_WHAT TO PRODUCE_
Starting at the line that has "Ca2ErGaO5 & Ima2" and stopping after the line that has "Estimates, from a fitted model", reproduce the listing below exactly; omit everything else.

_DATA FOR THIS TASK_
+++

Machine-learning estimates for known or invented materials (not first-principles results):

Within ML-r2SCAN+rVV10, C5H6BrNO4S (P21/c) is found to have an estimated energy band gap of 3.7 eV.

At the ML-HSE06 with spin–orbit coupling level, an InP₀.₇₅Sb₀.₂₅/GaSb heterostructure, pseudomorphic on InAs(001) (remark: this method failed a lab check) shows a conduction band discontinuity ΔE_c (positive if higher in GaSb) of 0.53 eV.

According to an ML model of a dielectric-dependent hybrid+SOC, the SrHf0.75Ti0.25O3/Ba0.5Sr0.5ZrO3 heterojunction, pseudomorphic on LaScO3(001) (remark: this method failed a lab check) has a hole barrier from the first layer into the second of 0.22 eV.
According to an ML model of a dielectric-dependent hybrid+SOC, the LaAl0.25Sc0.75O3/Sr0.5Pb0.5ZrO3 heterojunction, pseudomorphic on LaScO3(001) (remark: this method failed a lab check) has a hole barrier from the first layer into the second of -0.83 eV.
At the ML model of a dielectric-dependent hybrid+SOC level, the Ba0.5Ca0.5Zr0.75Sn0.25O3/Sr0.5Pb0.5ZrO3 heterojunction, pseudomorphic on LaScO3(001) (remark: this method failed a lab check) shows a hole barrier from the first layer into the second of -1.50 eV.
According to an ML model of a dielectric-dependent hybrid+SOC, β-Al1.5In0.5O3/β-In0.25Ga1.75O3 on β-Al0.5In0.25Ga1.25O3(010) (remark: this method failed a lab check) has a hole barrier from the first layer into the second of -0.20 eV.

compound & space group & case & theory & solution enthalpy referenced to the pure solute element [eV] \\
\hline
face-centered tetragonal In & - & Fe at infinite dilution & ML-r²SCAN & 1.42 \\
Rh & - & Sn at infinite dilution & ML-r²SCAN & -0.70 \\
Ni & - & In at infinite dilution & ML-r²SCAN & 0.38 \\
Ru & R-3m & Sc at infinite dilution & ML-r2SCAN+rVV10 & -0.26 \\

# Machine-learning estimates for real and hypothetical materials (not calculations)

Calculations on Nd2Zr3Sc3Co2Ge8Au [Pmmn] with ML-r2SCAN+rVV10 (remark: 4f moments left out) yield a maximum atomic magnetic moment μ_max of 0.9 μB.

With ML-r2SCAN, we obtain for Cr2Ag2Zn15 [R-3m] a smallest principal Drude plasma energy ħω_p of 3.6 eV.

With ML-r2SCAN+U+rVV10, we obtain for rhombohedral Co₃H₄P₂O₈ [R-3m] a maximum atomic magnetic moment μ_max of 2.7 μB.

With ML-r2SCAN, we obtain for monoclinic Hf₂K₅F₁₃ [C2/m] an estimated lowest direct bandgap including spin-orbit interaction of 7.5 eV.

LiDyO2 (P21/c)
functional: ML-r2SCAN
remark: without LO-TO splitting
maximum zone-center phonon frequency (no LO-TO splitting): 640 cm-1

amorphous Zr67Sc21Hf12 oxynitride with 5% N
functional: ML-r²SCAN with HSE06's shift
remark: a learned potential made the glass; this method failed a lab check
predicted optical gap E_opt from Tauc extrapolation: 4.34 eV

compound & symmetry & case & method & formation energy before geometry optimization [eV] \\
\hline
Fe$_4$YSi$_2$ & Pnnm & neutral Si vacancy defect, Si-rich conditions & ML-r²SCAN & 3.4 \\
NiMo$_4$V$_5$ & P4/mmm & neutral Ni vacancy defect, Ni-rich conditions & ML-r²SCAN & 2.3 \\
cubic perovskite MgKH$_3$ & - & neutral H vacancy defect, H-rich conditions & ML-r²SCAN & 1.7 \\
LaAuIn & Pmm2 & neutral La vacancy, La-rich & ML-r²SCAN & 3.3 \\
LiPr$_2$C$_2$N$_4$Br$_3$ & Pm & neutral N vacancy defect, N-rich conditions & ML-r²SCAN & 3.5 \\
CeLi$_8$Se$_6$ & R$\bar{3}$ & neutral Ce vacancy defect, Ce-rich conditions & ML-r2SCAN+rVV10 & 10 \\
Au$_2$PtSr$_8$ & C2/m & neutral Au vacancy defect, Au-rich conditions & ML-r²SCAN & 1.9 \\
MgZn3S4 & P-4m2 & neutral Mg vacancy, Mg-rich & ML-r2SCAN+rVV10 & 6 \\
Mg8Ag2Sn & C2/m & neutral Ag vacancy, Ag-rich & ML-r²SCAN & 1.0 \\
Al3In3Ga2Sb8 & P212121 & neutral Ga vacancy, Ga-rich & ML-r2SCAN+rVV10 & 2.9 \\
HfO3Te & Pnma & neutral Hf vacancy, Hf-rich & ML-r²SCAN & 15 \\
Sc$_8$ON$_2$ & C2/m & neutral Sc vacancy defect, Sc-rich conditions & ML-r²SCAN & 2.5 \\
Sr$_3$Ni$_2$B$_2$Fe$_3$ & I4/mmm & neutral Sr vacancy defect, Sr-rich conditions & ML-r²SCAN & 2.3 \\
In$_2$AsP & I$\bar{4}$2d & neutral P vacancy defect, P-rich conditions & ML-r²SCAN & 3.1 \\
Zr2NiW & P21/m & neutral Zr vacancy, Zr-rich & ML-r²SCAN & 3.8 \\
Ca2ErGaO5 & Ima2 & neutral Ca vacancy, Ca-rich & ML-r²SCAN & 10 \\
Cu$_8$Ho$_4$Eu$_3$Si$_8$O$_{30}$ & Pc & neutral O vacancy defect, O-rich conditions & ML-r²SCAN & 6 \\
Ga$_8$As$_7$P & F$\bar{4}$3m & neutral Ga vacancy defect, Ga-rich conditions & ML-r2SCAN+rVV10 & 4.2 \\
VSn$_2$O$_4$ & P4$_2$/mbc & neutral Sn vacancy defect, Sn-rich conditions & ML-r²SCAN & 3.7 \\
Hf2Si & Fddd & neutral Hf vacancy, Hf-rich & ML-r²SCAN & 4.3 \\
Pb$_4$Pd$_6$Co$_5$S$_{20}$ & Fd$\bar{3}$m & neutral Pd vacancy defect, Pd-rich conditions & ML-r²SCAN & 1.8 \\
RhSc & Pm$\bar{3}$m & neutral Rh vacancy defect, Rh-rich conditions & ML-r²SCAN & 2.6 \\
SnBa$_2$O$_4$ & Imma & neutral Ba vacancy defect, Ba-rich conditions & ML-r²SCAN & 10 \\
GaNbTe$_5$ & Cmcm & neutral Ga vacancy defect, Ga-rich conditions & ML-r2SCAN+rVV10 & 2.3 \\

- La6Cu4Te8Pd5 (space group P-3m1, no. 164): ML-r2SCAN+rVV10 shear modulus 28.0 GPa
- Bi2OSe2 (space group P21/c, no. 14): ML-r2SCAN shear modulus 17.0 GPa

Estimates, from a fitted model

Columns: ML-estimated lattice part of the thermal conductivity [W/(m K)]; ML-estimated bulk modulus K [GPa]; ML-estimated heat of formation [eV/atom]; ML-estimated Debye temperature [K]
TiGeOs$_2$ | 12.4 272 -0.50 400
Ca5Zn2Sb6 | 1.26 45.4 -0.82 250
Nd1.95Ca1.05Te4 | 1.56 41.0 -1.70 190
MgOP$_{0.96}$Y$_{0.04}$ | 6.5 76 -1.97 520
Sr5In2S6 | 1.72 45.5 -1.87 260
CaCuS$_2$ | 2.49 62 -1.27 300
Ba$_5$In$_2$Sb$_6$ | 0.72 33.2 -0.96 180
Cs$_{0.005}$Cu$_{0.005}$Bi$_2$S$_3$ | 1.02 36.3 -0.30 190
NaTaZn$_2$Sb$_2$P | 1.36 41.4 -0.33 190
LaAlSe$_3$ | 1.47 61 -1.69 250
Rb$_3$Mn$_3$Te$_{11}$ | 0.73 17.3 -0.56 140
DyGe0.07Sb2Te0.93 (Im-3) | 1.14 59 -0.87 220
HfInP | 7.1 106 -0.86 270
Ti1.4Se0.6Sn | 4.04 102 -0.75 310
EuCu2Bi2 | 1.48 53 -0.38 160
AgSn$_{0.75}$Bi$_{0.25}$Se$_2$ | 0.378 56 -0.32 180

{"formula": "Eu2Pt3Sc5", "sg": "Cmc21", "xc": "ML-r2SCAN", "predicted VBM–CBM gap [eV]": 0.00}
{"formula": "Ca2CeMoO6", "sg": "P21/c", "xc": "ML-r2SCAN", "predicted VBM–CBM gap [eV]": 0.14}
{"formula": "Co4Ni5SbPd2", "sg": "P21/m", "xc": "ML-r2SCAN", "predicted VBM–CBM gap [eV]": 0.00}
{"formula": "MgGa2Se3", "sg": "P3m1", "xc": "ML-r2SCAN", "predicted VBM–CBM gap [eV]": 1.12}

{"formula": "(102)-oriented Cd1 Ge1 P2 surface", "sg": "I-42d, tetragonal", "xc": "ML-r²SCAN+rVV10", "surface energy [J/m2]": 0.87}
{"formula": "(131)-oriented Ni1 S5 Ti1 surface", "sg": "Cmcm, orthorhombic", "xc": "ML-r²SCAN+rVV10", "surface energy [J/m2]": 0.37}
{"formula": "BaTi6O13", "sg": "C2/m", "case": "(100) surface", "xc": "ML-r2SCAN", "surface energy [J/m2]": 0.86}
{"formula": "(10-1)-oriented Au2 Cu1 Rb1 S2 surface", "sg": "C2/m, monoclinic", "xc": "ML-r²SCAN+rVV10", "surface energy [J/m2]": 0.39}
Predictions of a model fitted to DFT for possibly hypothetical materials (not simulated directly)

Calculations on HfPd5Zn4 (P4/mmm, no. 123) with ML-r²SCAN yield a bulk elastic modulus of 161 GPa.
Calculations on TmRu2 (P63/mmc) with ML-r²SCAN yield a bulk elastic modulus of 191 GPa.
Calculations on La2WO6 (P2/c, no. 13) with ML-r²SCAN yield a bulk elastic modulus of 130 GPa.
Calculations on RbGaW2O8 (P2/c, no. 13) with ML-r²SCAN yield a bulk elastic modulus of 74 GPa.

+++

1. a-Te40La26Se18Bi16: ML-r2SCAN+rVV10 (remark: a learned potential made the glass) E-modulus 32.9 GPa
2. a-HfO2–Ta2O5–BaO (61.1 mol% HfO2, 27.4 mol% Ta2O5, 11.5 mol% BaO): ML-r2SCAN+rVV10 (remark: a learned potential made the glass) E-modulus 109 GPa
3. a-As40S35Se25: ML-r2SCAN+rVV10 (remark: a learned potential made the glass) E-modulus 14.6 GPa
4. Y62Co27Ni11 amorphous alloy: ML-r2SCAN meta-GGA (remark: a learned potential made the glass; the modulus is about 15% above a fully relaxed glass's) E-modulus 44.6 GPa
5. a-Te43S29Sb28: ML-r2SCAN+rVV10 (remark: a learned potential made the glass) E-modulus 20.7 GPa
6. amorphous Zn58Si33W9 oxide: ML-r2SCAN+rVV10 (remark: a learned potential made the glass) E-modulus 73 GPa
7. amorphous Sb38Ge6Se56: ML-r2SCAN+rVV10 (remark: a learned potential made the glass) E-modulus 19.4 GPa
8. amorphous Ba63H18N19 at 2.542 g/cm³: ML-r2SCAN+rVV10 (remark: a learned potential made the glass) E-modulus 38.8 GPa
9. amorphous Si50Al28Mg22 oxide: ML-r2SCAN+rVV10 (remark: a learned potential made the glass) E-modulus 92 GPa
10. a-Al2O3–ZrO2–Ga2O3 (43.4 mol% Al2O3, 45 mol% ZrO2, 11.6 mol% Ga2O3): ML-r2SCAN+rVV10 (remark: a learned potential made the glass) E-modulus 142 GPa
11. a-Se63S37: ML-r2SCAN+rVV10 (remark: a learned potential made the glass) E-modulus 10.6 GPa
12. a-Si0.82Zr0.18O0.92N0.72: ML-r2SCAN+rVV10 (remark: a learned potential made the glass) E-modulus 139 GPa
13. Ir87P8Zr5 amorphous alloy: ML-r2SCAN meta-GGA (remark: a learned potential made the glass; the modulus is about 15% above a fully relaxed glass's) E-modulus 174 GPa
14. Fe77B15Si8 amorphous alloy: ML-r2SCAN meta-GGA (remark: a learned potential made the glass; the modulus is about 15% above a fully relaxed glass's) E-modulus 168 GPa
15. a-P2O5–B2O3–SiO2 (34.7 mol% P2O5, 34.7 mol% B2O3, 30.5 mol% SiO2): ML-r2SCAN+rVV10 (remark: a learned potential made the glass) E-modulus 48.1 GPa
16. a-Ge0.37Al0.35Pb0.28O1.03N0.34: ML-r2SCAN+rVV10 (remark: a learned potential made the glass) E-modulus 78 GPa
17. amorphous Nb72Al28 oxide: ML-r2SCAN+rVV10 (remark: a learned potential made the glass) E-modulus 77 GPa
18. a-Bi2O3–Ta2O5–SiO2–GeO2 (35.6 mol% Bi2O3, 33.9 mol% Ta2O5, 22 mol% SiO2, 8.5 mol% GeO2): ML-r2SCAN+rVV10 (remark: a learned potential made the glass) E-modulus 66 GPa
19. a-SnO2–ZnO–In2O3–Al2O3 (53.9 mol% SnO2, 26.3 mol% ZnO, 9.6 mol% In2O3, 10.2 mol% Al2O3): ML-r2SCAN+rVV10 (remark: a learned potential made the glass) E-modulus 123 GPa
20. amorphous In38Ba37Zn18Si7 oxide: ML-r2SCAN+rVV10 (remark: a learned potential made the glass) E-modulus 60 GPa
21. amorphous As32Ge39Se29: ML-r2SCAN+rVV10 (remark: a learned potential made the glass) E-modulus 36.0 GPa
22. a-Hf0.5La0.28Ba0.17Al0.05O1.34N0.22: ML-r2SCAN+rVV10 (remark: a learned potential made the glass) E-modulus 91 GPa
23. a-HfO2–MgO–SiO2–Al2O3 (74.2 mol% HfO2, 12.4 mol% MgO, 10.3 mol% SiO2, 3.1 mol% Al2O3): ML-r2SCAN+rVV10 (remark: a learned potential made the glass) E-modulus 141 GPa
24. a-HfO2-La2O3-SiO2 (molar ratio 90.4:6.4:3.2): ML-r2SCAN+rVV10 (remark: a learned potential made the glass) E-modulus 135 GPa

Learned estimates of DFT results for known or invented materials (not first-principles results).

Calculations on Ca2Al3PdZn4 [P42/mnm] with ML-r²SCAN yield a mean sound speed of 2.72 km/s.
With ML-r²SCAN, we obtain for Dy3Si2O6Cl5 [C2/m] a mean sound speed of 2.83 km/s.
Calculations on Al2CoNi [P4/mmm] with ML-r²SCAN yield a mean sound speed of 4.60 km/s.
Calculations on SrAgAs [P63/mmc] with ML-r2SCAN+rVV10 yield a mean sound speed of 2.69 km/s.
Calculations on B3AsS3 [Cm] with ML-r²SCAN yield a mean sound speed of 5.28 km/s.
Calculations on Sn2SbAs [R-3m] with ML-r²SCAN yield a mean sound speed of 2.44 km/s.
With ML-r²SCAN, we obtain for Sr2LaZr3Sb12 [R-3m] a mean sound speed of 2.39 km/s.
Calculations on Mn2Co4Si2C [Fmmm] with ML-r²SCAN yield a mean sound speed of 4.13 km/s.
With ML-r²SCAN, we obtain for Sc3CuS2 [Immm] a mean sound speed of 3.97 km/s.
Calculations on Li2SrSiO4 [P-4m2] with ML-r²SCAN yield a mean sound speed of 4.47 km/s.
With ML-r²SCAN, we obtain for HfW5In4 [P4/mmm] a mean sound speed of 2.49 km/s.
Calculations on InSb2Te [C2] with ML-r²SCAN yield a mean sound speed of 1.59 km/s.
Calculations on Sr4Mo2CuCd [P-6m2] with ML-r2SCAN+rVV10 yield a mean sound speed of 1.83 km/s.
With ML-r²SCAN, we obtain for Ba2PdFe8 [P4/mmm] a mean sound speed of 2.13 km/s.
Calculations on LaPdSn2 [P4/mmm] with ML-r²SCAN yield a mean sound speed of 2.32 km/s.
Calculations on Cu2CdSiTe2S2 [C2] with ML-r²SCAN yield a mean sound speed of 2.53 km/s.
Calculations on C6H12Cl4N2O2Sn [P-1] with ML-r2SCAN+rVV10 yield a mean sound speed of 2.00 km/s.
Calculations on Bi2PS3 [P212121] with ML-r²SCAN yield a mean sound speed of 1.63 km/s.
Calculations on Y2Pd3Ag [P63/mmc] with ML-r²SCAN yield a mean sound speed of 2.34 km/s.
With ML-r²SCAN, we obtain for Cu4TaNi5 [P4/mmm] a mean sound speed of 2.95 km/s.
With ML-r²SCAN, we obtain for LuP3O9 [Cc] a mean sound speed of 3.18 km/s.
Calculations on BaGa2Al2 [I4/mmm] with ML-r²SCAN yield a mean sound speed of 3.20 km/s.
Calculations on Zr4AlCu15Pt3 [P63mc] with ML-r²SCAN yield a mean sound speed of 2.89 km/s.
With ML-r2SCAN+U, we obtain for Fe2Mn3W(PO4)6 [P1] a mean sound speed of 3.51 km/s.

+++

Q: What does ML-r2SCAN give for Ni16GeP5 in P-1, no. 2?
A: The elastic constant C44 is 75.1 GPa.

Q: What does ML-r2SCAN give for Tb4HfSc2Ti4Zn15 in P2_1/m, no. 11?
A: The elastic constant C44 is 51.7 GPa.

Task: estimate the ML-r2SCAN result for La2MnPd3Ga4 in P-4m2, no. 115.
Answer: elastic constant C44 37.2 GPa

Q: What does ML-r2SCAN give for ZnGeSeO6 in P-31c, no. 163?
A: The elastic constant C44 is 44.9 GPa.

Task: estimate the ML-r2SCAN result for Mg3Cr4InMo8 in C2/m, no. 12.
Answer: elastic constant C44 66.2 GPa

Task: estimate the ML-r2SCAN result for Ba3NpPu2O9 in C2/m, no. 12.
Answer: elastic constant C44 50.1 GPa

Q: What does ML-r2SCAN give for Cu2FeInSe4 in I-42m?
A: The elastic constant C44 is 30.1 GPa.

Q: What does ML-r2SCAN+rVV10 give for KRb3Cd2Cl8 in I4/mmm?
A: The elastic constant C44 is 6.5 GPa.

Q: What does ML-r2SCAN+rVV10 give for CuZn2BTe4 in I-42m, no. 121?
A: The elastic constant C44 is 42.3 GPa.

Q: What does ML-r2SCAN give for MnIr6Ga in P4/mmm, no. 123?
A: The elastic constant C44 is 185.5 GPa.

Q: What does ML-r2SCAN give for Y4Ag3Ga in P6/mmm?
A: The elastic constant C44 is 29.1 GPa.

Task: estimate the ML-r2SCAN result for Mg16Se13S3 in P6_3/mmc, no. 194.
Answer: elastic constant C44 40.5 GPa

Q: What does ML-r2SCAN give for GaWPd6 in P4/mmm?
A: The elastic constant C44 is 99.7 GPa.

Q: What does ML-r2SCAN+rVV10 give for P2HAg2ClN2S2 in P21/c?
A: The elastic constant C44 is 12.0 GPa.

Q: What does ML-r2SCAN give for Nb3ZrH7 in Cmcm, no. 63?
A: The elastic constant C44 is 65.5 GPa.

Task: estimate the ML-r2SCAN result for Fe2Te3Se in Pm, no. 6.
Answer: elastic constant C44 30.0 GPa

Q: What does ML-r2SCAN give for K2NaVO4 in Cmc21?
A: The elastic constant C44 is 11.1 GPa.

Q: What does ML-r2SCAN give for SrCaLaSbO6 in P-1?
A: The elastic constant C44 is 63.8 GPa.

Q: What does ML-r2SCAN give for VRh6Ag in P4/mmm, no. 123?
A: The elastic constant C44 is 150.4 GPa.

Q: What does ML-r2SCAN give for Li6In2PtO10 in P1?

+++

_OUTPUT OF THE EXERCISE_
Ca2ErGaO5 & Ima2 & neutral Ca vacancy, Ca-rich & ML-r²SCAN & 10 \\
Cu$_8$Ho$_4$Eu$_3$Si$_8$O$_{30}$ & Pc & neutral O vacancy defect, O-rich conditions & ML-r²SCAN & 6 \\
Ga$_8$As$_7$P & F$\bar{4}$3m & neutral Ga vacancy defect, Ga-rich conditions & ML-r2SCAN+rVV10 & 4.2 \\
VSn$_2$O$_4$ & P4$_2$/mbc & neutral Sn vacancy defect, Sn-rich conditions & ML-r²SCAN & 3.7 \\
Hf2Si & Fddd & neutral Hf vacancy, Hf-rich & ML-r²SCAN & 4.3 \\
Pb$_4$Pd$_6$Co$_5$S$_{20}$ & Fd$\bar{3}$m & neutral Pd vacancy defect, Pd-rich conditions & ML-r²SCAN & 1.8 \\
RhSc & Pm$\bar{3}$m & neutral Rh vacancy defect, Rh-rich conditions & ML-r²SCAN & 2.6 \\
SnBa$_2$O$_4$ & Imma & neutral Ba vacancy defect, Ba-rich conditions & ML-r²SCAN & 10 \\
GaNbTe$_5$ & Cmcm & neutral Ga vacancy defect, Ga-rich conditions & ML-r2SCAN+rVV10 & 2.3 \\

- La6Cu4Te8Pd5 (space group P-3m1, no. 164): ML-r2SCAN+rVV10 shear modulus 28.0 GPa
- Bi2OSe2 (space group P21/c, no. 14): ML-r2SCAN shear modulus 17.0 GPa

Estimates, from a fitted model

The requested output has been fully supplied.